▸ Exercise prompt
Figure out the number of lines in the entries that hold the string "tetragonal", then give that number and nothing else.

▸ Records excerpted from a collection
--
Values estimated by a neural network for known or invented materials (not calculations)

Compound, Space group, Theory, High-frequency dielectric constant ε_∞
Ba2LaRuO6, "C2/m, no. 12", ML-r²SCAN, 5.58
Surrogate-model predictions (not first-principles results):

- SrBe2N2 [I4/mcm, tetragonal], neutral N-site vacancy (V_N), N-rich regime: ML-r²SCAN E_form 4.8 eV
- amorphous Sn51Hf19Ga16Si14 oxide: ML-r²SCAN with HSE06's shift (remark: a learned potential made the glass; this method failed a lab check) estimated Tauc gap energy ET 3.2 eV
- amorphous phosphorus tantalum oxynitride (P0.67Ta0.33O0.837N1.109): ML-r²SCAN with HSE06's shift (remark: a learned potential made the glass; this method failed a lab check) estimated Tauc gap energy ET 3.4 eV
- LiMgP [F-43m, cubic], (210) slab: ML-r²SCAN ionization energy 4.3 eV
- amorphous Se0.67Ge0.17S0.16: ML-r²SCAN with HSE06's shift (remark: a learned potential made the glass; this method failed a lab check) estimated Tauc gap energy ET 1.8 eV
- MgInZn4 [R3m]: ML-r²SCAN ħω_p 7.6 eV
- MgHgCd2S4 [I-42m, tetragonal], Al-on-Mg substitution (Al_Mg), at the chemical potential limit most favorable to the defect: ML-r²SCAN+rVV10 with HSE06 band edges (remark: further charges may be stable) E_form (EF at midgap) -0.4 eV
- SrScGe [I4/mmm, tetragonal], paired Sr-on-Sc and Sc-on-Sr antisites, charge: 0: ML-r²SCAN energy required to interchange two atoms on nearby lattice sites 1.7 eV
--
▸ Response to the task
3